ASSIGNMENT
Check every line below for the word "slab" and copy each one that has it.

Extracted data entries
┄┄┄┄┄┄┄┄┄┄
Relaxed structures: Fd-3m Ge(100) on P63/mmc K3P(0001)

5 cells of Ge(100) on 3 of K3P(0001), with [001] along [11-20]; the film is strained by +3.6% and −0.3% in the plane and −1.5% along its normal. The learned potential PET-MAD placed the film on the substrate, for up to three pairs of terminations. DFT then relaxed up to 6 Å on each side of the interface, with the rest of the substrate held and the rest of the film rigid, and the same atoms of each slab alone.

The interface (Ge80H10K45P15), relaxed in r2SCAN+rVV10:
150
Lattice="5.6418 0 0 -2.8209 14.6578 0 0 0 60.48" pbc="T T F"
K 0.009 3.259 6.965
K 2.83 8.145 6.965
K 0.009 13.031 6.965
K 0.009 -0.001 8.708
P 2.817 1.619 8.723
K 2.83 4.884 8.708
P -0.004 6.505 8.723
K 0.009 9.77 8.708
P 2.817 11.391 8.723
K -0.001 3.256 10.416
K 2.82 8.141 10.416
K -0.001 13.027 10.416
K 2.821 1.629 12.046
K 0 6.515 12.046
K 2.821 11.4 12.046
K 0 0 13.73
P 0 3.257 13.73
K 2.821 4.886 13.73
P 2.821 8.143 13.73
K 0 9.772 13.73
P 0 13.029 13.73
K 2.821 1.629 15.413
K 0 6.515 15.413
K 2.821 11.4 15.413
K 0 3.257 17.03
K 2.821 8.143 17.03
K 0 13.029 17.03
K 0 0 18.713
P 2.821 1.629 18.713
K 2.821 4.886 18.713
P 0 6.515 18.713
K 0 9.772 18.713
P 2.821 11.4 18.713
K 0 3.257 20.396
K 2.821 8.143 20.396
K 0 13.029 20.396
K 2.821 1.629 22.013
K 0 6.515 22.013
K 2.821 11.4 22.013
K 0 0 23.697
P 0 3.257 23.697
K 2.821 4.886 23.697
P 2.821 8.143 23.697
K 0 9.772 23.697
P 0 13.029 23.697
K 2.821 1.629 25.38
K 0 6.515 25.38
K 2.821 11.4 25.38
K 2.829 7.569 26.864
K 0.03 13.397 27.265
K 0.042 3.358 27.801
P 0.046 6.745 28.322
K -0.07 9.932 28.363
P 2.67 1.493 29.082
P 2.484 11.875 29.066
K 2.998 4.874 29.404
K 5.508 0.352 29.894
K 2.913 8.805 29.959
K -0.583 12.944 30.488
K 0.519 6.096 31.219
Ge 2.991 1.511 31.444
Ge 4.905 3.224 31.49
Ge 2.111 11.736 31.486
Ge 0.222 9.859 31.638
Ge 3.437 7.144 32.458
Ge 1.185 14.011 32.802
Ge 1.053 2.243 32.946
Ge 3.794 4.83 33.049
Ge -1.584 10.988 33.017
Ge 1.332 8.288 33.28
Ge -0.324 12.677 34.322
Ge 5.355 0.741 34.37
Ge -0.376 6.851 34.404
Ge 2.321 3.655 34.532
Ge 2.624 9.79 34.638
Ge 3.922 2.26 35.82
Ge 1.015 5.275 35.843
Ge 1.044 11.21 35.839
Ge 3.914 8.209 35.94
Ge -1.716 14.031 35.854
Ge 2.489 0.865 37.26
Ge -0.332 3.797 37.26
Ge 2.488 6.728 37.26
Ge -0.332 9.66 37.26
Ge 2.488 12.591 37.26
Ge 1.078 2.331 38.654
Ge 3.899 5.263 38.654
Ge 1.078 8.194 38.654
Ge -1.743 11.126 38.654
Ge 1.078 14.057 38.654
Ge 5.309 0.865 40.048
Ge 2.488 3.797 40.048
Ge -0.332 6.728 40.048
Ge 2.488 9.66 40.048
Ge -0.332 12.591 40.048
Ge 3.899 2.331 41.442
Ge 1.078 5.263 41.442
Ge 3.899 8.194 41.442
Ge 1.078 11.126 41.442
Ge -1.743 14.057 41.442
Ge 2.489 0.865 42.836
Ge -0.332 3.797 42.836
Ge 2.488 6.728 42.836
Ge -0.332 9.66 42.836
Ge 2.488 12.591 42.836
Ge 1.078 2.331 44.23
Ge 3.899 5.263 44.23
Ge 1.078 8.194 44.23
Ge -1.743 11.126 44.23
Ge 1.078 14.057 44.23
Ge 5.309 0.865 45.624
Ge 2.488 3.797 45.624
Ge -0.332 6.728 45.624
Ge 2.488 9.66 45.624
Ge -0.332 12.591 45.624
Ge 3.899 2.331 47.017
Ge 1.078 5.263 47.017
Ge 3.899 8.194 47.017
Ge 1.078 11.126 47.017
Ge -1.743 14.057 47.017
Ge 2.488 0.867 48.413
Ge -0.333 3.798 48.413
Ge 2.488 6.73 48.413
Ge -0.333 9.661 48.413
Ge 2.488 12.593 48.413
Ge 1.077 2.332 49.815
Ge 3.898 5.263 49.815
Ge 1.077 8.195 49.815
Ge -1.744 11.126 49.815
Ge 1.077 14.058 49.815
Ge 5.306 0.868 51.201
Ge 2.485 3.8 51.201
Ge -0.336 6.731 51.201
Ge 2.485 9.663 51.201
Ge -0.336 12.594 51.201
Ge 3.904 2.34 52.559
Ge 1.083 5.271 52.559
Ge 3.904 8.203 52.559
Ge 1.083 11.134 52.559
Ge -1.738 14.066 52.559
H 1.983 0.209 53.486
H 3.016 1.548 53.506
H 4.804 3.141 53.486
H 0.195 4.48 53.506
H 1.983 6.073 53.486
H 3.016 7.411 53.506
H -0.838 9.004 53.486
H 0.195 10.343 53.506
H 1.983 11.936 53.486
H 3.016 13.274 53.506

The strained slab of Fd-3m Ge(100) alone (Ge80H10), relaxed in r2SCAN+rVV10:
90
Lattice="5.6418 0 0 -2.8209 14.6578 0 0 0 35.84" pbc="T T F"
Ge -0.058 4.292 6.908
Ge 2.86 13.154 6.917
Ge -1.325 9.119 7.437
Ge 1.706 0.252 7.703
Ge 1.591 6.057 7.769
Ge -1.676 11.358 8.344
Ge 0.937 2.479 8.434
Ge 3.841 5.231 8.508
Ge 0.822 8.288 8.475
Ge 1.085 14.061 8.489
Ge 2.538 9.603 9.764
Ge 5.265 0.884 9.914
Ge 2.516 3.673 9.921
Ge -0.245 12.537 9.942
Ge -0.428 6.663 9.99
Ge 1.1 5.199 11.305
Ge 3.879 8.21 11.336
Ge 1.149 11.067 11.307
Ge -1.719 14.032 11.286
Ge 3.923 2.313 11.378
Ge 2.499 0.847 12.721
Ge -0.322 3.779 12.721
Ge 2.499 6.71 12.721
Ge -0.322 9.642 12.721
Ge 2.499 12.573 12.721
Ge 1.089 2.313 14.115
Ge 3.91 5.245 14.115
Ge 1.089 8.176 14.115
Ge -1.732 11.108 14.115
Ge 1.089 14.039 14.115
Ge 5.32 0.847 15.509
Ge 2.499 3.779 15.509
Ge -0.322 6.71 15.509
Ge 2.499 9.642 15.509
Ge -0.322 12.573 15.509
Ge 3.91 2.313 16.903
Ge 1.089 5.245 16.903
Ge 3.91 8.176 16.903
Ge 1.089 11.108 16.903
Ge -1.732 14.039 16.903
Ge 2.499 0.847 18.297
Ge -0.322 3.779 18.297
Ge 2.499 6.71 18.297
Ge -0.322 9.642 18.297
Ge 2.499 12.573 18.297
Ge 1.089 2.313 19.691
Ge 3.91 5.245 19.691
Ge 1.089 8.176 19.691
Ge -1.732 11.108 19.691
Ge 1.089 14.039 19.691
Ge 5.32 0.847 21.085
Ge 2.499 3.779 21.085
Ge -0.322 6.71 21.085
Ge 2.499 9.642 21.085
Ge -0.322 12.573 21.085
Ge 3.91 2.313 22.479
Ge 1.089 5.245 22.479
Ge 3.91 8.176 22.479
Ge 1.089 11.108 22.479
Ge -1.732 14.039 22.479
Ge 2.498 0.849 23.875
Ge -0.322 3.78 23.875
Ge 2.498 6.712 23.875
Ge -0.322 9.643 23.875
Ge 2.498 12.575 23.875
Ge 1.088 2.314 25.276
Ge 3.909 5.245 25.276
Ge 1.088 8.177 25.276
Ge -1.733 11.108 25.276
Ge 1.088 14.04 25.276
Ge 5.317 0.85 26.663
Ge 2.496 3.781 26.663
Ge -0.325 6.713 26.663
Ge 2.496 9.645 26.663
Ge -0.325 12.576 26.663
Ge 3.914 2.322 28.02
Ge 1.094 5.253 28.02
Ge 3.914 8.185 28.02
Ge 1.094 11.116 28.02
Ge -1.727 14.048 28.02
H 1.994 0.192 28.947
H 4.815 3.123 28.947
H 1.994 6.055 28.947
H -0.827 8.986 28.947
H 1.994 11.918 28.947
H 3.026 1.53 28.967
H 0.206 4.462 28.967
H 3.026 7.393 28.967
H 0.206 10.325 28.967
H 3.026 13.256 28.967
┄┄┄┄┄┄┄┄┄┄
RESPONSE FOR THIS EXERCISE
5 cells of Ge(100) on 3 of K3P(0001), with [001] along [11-20]; the film is strained by +3.6% and −0.3% in the plane and −1.5% along its normal. The learned potential PET-MAD placed the film on the substrate, for up to three pairs of terminations. DFT then relaxed up to 6 Å on each side of the interface, with the rest of the substrate held and the rest of the film rigid, and the same atoms of each slab alone.
The strained slab of Fd-3m Ge(100) alone (Ge80H10), relaxed in r2SCAN+rVV10:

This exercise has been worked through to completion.